(Task brief) Within the entries below, find the portion that opens with the line containing "O 9.067 5.368 8.81" and closes with the line containing "O 6.205 0.811 14.894". Retype that portion exactly and only.

(Information given)
______________________________

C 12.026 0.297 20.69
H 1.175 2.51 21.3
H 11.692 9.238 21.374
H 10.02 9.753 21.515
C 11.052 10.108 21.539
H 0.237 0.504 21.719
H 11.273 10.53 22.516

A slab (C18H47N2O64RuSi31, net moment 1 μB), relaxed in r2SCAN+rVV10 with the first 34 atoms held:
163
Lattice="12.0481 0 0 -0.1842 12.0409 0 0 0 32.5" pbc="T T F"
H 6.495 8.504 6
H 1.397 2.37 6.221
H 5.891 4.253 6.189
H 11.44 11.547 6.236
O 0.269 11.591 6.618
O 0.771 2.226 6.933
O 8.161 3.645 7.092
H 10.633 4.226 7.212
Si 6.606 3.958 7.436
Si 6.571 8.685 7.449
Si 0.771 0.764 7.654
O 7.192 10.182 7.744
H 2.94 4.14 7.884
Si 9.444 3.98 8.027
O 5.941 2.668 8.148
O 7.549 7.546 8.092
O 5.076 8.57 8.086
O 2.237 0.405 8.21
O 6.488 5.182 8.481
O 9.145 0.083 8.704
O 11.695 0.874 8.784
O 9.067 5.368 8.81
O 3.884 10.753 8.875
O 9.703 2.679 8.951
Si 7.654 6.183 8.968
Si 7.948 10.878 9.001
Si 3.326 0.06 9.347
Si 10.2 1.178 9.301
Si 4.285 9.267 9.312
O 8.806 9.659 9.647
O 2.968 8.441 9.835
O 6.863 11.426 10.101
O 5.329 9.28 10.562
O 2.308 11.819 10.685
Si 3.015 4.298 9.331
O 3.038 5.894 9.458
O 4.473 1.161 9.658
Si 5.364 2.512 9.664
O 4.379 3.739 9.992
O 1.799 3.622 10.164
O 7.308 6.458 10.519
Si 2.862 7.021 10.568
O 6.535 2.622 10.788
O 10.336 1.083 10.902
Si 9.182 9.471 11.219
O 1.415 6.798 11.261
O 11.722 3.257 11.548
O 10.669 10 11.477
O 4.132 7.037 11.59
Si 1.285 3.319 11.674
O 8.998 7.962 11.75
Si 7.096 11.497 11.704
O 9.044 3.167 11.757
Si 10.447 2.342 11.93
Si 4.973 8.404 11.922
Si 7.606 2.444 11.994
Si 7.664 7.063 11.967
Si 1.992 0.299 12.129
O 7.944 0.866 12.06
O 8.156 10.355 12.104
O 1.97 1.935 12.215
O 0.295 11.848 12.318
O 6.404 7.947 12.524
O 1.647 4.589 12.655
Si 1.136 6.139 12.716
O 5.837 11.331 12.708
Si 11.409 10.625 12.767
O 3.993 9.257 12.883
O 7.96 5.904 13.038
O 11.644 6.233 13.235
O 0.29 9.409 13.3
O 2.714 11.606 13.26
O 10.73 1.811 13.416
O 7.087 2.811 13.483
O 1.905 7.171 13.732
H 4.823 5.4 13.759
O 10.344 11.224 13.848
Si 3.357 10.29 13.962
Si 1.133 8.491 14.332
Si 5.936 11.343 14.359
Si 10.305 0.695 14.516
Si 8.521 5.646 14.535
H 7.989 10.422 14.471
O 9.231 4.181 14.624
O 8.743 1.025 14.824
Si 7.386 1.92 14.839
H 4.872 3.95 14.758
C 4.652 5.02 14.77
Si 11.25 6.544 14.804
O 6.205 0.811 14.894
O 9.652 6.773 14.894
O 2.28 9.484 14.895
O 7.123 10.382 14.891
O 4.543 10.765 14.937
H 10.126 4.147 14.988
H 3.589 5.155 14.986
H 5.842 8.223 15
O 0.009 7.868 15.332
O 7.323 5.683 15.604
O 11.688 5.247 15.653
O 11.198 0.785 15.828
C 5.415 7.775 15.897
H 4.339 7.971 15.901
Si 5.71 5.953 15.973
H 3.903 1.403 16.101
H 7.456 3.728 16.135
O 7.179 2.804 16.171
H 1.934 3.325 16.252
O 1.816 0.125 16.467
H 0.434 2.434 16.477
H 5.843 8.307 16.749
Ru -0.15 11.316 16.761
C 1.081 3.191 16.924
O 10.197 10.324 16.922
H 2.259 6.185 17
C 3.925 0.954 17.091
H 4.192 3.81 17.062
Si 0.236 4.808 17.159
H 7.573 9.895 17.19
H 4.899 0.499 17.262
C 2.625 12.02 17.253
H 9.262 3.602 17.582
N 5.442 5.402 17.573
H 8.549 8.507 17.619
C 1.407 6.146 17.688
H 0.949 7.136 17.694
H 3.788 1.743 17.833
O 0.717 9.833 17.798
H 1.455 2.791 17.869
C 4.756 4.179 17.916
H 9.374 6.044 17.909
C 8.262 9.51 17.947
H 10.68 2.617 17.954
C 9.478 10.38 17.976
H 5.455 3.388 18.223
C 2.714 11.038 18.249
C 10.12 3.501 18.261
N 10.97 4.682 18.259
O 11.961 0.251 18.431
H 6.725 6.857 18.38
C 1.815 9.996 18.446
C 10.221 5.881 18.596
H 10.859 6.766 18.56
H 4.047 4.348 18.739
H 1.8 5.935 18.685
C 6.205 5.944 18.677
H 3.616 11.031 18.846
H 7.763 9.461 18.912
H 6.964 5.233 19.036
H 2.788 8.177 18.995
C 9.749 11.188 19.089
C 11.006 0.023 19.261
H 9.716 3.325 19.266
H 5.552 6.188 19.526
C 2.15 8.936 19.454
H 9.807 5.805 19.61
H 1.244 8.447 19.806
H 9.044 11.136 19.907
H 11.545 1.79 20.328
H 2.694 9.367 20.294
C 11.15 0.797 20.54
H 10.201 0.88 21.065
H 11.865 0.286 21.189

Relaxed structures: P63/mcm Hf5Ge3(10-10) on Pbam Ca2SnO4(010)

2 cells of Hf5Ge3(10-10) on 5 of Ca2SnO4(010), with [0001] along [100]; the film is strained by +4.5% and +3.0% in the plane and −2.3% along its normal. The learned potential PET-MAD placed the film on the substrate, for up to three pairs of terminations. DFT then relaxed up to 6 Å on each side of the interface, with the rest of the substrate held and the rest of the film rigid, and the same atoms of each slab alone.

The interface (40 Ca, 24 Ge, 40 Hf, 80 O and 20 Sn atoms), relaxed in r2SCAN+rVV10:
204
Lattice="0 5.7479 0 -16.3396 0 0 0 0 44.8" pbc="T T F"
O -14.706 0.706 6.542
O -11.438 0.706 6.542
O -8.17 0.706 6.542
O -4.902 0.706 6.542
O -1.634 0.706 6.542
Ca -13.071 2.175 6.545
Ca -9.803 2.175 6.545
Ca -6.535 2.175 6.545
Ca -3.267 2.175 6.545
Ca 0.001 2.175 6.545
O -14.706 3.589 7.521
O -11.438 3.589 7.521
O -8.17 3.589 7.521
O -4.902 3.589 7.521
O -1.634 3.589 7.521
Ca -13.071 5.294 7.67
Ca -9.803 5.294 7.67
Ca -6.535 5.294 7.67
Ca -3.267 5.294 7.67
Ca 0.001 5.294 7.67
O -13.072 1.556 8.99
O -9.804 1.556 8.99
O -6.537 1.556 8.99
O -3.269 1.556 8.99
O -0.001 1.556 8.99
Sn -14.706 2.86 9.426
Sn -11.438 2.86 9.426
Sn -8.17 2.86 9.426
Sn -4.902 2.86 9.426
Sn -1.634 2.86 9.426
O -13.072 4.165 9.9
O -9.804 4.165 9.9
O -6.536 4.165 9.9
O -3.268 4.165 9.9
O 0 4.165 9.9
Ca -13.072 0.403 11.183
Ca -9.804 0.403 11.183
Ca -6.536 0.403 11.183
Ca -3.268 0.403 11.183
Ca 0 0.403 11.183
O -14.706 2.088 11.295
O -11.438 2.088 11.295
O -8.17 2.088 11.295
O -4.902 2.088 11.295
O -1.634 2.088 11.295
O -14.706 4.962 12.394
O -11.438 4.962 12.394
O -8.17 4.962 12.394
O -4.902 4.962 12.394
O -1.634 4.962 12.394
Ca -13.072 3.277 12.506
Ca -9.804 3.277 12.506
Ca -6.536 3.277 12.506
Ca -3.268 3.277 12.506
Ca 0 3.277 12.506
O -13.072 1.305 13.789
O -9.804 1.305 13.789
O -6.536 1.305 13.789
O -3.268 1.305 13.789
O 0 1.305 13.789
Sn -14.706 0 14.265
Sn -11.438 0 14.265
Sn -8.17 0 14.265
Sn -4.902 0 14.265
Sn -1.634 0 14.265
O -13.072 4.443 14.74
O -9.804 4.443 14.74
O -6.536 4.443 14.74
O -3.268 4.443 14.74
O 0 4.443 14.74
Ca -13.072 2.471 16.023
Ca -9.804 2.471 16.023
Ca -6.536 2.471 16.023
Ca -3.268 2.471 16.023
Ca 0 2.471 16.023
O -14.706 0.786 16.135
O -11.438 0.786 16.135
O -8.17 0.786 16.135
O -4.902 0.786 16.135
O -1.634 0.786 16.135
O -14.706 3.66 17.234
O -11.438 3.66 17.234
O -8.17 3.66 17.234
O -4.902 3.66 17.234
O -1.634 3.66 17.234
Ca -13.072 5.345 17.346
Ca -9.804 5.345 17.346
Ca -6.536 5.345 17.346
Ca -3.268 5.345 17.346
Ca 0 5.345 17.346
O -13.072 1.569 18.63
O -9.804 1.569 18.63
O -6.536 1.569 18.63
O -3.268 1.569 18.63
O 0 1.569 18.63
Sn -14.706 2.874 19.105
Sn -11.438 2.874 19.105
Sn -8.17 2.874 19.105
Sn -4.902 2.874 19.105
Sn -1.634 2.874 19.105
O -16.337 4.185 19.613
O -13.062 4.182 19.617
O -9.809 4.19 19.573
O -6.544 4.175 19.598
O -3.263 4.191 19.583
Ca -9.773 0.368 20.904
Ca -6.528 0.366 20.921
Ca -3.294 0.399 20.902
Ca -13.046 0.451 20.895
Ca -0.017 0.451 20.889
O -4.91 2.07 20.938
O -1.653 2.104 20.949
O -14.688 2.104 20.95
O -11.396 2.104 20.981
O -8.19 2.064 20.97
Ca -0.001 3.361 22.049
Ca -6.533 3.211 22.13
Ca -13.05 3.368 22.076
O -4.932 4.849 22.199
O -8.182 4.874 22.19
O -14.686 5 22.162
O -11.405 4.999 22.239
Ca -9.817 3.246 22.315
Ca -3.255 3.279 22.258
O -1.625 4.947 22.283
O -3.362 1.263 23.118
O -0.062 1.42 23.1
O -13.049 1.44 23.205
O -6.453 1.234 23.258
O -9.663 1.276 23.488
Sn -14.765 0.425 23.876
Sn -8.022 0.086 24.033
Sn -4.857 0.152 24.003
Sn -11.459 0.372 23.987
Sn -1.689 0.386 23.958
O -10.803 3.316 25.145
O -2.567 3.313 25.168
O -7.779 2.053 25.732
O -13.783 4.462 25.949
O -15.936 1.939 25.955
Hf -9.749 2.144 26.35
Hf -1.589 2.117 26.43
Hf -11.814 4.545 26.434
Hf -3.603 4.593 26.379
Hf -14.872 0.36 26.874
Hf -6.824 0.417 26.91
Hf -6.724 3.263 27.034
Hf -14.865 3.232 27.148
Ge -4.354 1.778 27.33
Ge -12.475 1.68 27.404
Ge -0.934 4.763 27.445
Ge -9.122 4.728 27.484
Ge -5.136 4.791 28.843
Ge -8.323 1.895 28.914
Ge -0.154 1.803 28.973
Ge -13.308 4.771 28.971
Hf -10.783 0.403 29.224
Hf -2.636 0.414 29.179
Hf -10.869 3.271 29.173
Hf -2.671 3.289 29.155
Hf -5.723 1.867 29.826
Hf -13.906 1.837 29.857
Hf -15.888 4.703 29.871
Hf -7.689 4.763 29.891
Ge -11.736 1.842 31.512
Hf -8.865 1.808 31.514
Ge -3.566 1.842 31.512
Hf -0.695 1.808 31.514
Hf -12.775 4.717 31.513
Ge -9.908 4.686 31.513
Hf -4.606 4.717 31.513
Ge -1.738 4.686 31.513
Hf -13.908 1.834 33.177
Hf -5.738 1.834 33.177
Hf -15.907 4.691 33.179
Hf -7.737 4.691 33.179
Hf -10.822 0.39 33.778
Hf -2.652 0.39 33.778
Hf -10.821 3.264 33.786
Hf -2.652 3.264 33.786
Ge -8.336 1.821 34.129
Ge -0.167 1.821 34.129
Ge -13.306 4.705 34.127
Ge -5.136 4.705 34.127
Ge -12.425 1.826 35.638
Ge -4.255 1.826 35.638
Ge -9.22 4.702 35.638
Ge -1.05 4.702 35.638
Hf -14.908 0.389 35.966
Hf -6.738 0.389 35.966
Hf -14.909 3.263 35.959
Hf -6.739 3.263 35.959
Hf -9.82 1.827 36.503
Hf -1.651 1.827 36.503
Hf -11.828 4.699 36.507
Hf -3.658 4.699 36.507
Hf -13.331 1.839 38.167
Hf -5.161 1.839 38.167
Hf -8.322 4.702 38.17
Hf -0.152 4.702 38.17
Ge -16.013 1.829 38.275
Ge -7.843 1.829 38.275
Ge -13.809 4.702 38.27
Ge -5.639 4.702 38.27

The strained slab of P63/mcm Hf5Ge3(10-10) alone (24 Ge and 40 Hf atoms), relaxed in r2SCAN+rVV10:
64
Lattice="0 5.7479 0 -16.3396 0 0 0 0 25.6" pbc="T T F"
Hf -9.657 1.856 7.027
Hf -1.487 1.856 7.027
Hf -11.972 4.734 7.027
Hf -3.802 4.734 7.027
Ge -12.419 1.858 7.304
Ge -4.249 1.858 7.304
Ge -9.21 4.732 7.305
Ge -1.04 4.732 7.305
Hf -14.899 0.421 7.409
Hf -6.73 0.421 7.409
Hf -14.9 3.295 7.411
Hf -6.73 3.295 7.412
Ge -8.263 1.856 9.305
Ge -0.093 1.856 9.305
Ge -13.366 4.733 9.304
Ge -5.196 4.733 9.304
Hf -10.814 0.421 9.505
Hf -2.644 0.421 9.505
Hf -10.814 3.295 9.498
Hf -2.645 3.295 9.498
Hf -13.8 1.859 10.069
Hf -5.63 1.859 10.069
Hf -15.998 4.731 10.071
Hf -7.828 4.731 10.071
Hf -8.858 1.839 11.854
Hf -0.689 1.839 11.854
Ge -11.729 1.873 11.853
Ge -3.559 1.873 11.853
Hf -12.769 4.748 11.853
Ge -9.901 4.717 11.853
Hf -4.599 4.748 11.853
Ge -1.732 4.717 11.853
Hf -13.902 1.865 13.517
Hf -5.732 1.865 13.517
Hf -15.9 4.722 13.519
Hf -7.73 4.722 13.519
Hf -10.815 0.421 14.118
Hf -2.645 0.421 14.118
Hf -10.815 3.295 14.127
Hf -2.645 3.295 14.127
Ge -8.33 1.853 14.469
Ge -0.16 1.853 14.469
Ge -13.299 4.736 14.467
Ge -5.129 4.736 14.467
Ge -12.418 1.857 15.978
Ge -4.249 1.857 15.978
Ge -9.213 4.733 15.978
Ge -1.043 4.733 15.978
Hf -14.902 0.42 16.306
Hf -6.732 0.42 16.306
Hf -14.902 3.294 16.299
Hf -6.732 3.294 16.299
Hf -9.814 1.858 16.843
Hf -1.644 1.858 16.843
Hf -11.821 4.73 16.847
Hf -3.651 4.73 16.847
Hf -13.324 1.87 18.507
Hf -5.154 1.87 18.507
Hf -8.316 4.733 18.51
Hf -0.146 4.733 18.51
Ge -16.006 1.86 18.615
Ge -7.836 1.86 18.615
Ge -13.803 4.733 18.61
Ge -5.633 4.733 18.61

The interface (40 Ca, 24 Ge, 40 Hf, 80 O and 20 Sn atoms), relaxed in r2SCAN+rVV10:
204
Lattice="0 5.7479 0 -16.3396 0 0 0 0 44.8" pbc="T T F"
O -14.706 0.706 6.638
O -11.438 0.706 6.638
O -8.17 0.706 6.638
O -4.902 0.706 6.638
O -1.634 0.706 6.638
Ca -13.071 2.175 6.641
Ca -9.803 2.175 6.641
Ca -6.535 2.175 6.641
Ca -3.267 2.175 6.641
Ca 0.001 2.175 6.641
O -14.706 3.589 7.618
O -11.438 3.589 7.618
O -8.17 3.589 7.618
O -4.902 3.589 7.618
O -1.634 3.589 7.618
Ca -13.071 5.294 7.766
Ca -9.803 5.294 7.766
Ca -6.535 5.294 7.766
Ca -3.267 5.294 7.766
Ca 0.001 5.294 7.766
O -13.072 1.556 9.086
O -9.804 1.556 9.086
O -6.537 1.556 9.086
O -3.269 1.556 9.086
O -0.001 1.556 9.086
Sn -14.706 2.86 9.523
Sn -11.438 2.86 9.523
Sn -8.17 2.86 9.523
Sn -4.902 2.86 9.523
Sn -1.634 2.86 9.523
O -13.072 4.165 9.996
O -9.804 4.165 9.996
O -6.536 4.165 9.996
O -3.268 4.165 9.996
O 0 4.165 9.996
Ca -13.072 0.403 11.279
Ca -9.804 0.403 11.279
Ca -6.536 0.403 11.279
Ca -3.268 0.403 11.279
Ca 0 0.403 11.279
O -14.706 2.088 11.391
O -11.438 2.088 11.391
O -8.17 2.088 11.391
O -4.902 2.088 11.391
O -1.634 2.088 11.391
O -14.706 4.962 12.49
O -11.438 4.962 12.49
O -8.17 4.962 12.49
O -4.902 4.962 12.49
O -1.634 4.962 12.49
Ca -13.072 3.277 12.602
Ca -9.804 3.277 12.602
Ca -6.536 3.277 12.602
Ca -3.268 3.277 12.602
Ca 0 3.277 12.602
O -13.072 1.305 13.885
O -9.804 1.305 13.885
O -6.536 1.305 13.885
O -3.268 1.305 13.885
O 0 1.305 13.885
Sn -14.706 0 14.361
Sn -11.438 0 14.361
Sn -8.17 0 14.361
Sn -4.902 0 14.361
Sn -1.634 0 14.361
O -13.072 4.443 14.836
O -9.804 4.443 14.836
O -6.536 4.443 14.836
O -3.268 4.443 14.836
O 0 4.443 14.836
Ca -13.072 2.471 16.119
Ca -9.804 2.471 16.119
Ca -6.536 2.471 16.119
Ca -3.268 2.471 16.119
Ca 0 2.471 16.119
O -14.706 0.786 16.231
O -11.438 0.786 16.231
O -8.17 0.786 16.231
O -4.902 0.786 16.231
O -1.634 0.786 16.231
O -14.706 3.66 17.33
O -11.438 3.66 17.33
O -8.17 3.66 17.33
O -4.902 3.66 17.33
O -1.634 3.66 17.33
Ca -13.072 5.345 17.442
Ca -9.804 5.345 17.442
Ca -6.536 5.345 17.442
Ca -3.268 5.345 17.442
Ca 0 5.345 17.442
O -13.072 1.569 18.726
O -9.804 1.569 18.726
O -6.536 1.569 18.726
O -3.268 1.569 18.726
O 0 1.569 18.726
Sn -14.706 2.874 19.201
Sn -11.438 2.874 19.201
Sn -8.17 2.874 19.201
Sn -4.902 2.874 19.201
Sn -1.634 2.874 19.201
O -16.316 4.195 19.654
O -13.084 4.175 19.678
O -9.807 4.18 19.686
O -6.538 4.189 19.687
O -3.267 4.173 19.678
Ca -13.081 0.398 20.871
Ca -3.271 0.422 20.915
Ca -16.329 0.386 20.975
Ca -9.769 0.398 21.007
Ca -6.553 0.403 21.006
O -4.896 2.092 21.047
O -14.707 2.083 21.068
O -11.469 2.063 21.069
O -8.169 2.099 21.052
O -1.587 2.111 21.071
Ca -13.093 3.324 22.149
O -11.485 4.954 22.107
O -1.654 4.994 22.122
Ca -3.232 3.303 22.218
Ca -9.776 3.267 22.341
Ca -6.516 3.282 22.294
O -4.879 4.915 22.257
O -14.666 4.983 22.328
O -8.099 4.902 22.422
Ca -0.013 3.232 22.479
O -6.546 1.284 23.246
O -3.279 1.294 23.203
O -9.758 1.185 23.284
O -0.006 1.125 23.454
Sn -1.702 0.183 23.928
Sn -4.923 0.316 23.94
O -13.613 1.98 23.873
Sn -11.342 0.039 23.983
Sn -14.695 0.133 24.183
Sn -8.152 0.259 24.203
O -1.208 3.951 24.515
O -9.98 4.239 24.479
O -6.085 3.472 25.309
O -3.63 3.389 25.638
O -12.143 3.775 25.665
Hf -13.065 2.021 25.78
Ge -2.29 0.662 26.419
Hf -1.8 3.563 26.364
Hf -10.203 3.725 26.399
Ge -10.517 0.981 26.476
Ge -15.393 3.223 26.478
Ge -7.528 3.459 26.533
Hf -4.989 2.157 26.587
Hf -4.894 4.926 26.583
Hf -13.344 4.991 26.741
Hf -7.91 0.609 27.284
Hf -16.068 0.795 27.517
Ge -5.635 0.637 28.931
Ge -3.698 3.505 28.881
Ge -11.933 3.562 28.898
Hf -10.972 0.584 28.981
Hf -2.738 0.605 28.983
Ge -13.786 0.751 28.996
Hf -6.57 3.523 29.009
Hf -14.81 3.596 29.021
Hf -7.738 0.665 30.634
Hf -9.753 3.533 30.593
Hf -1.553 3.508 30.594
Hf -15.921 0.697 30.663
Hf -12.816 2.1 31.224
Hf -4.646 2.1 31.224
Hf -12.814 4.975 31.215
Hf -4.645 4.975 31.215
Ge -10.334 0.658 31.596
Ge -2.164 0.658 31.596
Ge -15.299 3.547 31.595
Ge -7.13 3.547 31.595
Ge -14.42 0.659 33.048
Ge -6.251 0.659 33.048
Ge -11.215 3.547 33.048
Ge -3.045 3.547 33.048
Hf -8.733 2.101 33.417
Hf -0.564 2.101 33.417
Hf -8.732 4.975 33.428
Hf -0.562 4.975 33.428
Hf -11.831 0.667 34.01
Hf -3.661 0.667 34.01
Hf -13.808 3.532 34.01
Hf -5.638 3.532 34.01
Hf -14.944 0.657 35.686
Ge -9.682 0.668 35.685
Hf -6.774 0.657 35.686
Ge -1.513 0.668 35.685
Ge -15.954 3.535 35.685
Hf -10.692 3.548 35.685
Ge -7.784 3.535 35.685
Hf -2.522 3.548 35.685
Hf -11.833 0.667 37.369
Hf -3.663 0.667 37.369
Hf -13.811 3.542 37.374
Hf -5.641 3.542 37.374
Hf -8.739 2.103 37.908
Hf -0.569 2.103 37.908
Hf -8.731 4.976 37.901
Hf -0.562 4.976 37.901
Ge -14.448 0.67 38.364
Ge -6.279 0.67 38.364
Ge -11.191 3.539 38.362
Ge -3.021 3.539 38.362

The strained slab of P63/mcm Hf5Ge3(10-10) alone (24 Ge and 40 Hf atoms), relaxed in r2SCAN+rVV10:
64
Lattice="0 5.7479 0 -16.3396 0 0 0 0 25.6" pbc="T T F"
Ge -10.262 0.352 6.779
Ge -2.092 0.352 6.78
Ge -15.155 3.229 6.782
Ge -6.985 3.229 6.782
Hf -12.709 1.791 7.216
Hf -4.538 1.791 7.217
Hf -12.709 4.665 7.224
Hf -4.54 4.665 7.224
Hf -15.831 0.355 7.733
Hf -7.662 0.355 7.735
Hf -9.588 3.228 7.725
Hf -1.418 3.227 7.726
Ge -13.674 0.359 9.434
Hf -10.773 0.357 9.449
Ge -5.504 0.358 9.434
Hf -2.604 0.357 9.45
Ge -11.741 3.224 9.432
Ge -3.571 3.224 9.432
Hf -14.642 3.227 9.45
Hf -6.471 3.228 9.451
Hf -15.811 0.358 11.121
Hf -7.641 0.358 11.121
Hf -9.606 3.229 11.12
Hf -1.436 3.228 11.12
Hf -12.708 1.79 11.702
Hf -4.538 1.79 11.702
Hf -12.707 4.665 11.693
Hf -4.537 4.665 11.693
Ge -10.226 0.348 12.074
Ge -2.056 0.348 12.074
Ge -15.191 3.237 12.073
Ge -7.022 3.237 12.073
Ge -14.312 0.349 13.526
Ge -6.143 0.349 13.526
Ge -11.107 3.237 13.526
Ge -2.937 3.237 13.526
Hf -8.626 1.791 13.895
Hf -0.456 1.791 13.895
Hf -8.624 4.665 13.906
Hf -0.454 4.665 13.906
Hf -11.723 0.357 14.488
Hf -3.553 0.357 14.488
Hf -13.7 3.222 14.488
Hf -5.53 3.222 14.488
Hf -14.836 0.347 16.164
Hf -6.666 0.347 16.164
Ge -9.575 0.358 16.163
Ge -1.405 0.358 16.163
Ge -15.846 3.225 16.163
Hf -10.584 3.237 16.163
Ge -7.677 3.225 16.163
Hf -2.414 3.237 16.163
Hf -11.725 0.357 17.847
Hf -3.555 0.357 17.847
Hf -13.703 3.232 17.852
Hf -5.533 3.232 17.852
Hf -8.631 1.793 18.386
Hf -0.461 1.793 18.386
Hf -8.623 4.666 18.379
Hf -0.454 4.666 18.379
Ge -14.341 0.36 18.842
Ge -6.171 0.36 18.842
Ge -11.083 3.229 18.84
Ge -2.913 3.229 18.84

______________________________

(Response)
O 9.067 5.368 8.81
O 3.884 10.753 8.875
O 9.703 2.679 8.951
Si 7.654 6.183 8.968
Si 7.948 10.878 9.001
Si 3.326 0.06 9.347
Si 10.2 1.178 9.301
Si 4.285 9.267 9.312
O 8.806 9.659 9.647
O 2.968 8.441 9.835
O 6.863 11.426 10.101
O 5.329 9.28 10.562
O 2.308 11.819 10.685
Si 3.015 4.298 9.331
O 3.038 5.894 9.458
O 4.473 1.161 9.658
Si 5.364 2.512 9.664
O 4.379 3.739 9.992
O 1.799 3.622 10.164
O 7.308 6.458 10.519
Si 2.862 7.021 10.568
O 6.535 2.622 10.788
O 10.336 1.083 10.902
Si 9.182 9.471 11.219
O 1.415 6.798 11.261
O 11.722 3.257 11.548
O 10.669 10 11.477
O 4.132 7.037 11.59
Si 1.285 3.319 11.674
O 8.998 7.962 11.75
Si 7.096 11.497 11.704
O 9.044 3.167 11.757
Si 10.447 2.342 11.93
Si 4.973 8.404 11.922
Si 7.606 2.444 11.994
Si 7.664 7.063 11.967
Si 1.992 0.299 12.129
O 7.944 0.866 12.06
O 8.156 10.355 12.104
O 1.97 1.935 12.215
O 0.295 11.848 12.318
O 6.404 7.947 12.524
O 1.647 4.589 12.655
Si 1.136 6.139 12.716
O 5.837 11.331 12.708
Si 11.409 10.625 12.767
O 3.993 9.257 12.883
O 7.96 5.904 13.038
O 11.644 6.233 13.235
O 0.29 9.409 13.3
O 2.714 11.606 13.26
O 10.73 1.811 13.416
O 7.087 2.811 13.483
O 1.905 7.171 13.732
H 4.823 5.4 13.759
O 10.344 11.224 13.848
Si 3.357 10.29 13.962
Si 1.133 8.491 14.332
Si 5.936 11.343 14.359
Si 10.305 0.695 14.516
Si 8.521 5.646 14.535
H 7.989 10.422 14.471
O 9.231 4.181 14.624
O 8.743 1.025 14.824
Si 7.386 1.92 14.839
H 4.872 3.95 14.758
C 4.652 5.02 14.77
Si 11.25 6.544 14.804
O 6.205 0.811 14.894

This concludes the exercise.